## What is being asked
In the records below, find the line holding "At the DFT-PBEsol level, the CoPt3" and the line holding "At the r2SCAN+SOC". Set down both, with every line between them, exactly.

____________________

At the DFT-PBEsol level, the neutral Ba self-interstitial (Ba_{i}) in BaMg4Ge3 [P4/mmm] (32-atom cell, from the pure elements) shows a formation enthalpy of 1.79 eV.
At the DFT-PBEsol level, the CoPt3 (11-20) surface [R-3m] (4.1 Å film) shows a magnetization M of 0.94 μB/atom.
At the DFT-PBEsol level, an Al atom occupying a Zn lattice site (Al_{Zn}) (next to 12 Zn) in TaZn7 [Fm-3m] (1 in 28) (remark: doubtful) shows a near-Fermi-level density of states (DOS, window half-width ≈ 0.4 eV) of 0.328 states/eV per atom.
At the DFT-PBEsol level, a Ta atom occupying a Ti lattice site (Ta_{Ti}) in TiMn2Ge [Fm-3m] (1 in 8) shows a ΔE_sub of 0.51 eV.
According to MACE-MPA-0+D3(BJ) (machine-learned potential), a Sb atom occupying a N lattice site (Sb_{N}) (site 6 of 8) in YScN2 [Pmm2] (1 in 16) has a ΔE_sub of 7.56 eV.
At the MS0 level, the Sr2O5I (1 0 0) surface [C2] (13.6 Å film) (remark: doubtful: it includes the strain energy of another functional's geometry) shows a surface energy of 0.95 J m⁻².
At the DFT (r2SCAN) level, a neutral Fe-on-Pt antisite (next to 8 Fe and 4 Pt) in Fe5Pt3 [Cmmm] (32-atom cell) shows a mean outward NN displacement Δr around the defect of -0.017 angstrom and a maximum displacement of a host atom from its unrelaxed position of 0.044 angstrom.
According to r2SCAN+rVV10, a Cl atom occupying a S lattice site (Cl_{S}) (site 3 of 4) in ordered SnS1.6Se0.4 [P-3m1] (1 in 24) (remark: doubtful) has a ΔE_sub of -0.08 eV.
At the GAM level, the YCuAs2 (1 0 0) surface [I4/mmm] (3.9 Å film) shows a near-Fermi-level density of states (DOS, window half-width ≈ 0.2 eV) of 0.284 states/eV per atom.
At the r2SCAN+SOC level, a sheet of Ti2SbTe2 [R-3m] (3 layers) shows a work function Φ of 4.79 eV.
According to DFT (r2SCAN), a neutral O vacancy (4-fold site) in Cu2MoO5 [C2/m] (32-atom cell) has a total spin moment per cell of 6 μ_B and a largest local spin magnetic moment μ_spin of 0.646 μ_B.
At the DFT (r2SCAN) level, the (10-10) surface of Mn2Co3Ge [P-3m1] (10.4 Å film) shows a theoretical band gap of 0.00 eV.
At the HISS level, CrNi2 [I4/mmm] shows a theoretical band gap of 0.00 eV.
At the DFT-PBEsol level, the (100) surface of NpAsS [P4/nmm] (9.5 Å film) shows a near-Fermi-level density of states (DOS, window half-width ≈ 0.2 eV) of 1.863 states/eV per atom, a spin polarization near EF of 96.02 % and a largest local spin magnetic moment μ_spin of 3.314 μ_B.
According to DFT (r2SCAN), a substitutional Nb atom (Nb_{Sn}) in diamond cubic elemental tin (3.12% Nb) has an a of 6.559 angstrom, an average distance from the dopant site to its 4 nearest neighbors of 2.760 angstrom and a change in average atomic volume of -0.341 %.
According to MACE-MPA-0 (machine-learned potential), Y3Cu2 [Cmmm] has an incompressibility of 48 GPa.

____________________

## Answer for this exercise
At the DFT-PBEsol level, the CoPt3 (11-20) surface [R-3m] (4.1 Å film) shows a magnetization M of 0.94 μB/atom.
At the DFT-PBEsol level, an Al atom occupying a Zn lattice site (Al_{Zn}) (next to 12 Zn) in TaZn7 [Fm-3m] (1 in 28) (remark: doubtful) shows a near-Fermi-level density of states (DOS, window half-width ≈ 0.4 eV) of 0.328 states/eV per atom.
At the DFT-PBEsol level, a Ta atom occupying a Ti lattice site (Ta_{Ti}) in TiMn2Ge [Fm-3m] (1 in 8) shows a ΔE_sub of 0.51 eV.
According to MACE-MPA-0+D3(BJ) (machine-learned potential), a Sb atom occupying a N lattice site (Sb_{N}) (site 6 of 8) in YScN2 [Pmm2] (1 in 16) has a ΔE_sub of 7.56 eV.
At the MS0 level, the Sr2O5I (1 0 0) surface [C2] (13.6 Å film) (remark: doubtful: it includes the strain energy of another functional's geometry) shows a surface energy of 0.95 J m⁻².
At the DFT (r2SCAN) level, a neutral Fe-on-Pt antisite (next to 8 Fe and 4 Pt) in Fe5Pt3 [Cmmm] (32-atom cell) shows a mean outward NN displacement Δr around the defect of -0.017 angstrom and a maximum displacement of a host atom from its unrelaxed position of 0.044 angstrom.
According to r2SCAN+rVV10, a Cl atom occupying a S lattice site (Cl_{S}) (site 3 of 4) in ordered SnS1.6Se0.4 [P-3m1] (1 in 24) (remark: doubtful) has a ΔE_sub of -0.08 eV.
At the GAM level, the YCuAs2 (1 0 0) surface [I4/mmm] (3.9 Å film) shows a near-Fermi-level density of states (DOS, window half-width ≈ 0.2 eV) of 0.284 states/eV per atom.
At the r2SCAN+SOC level, a sheet of Ti2SbTe2 [R-3m] (3 layers) shows a work function Φ of 4.79 eV.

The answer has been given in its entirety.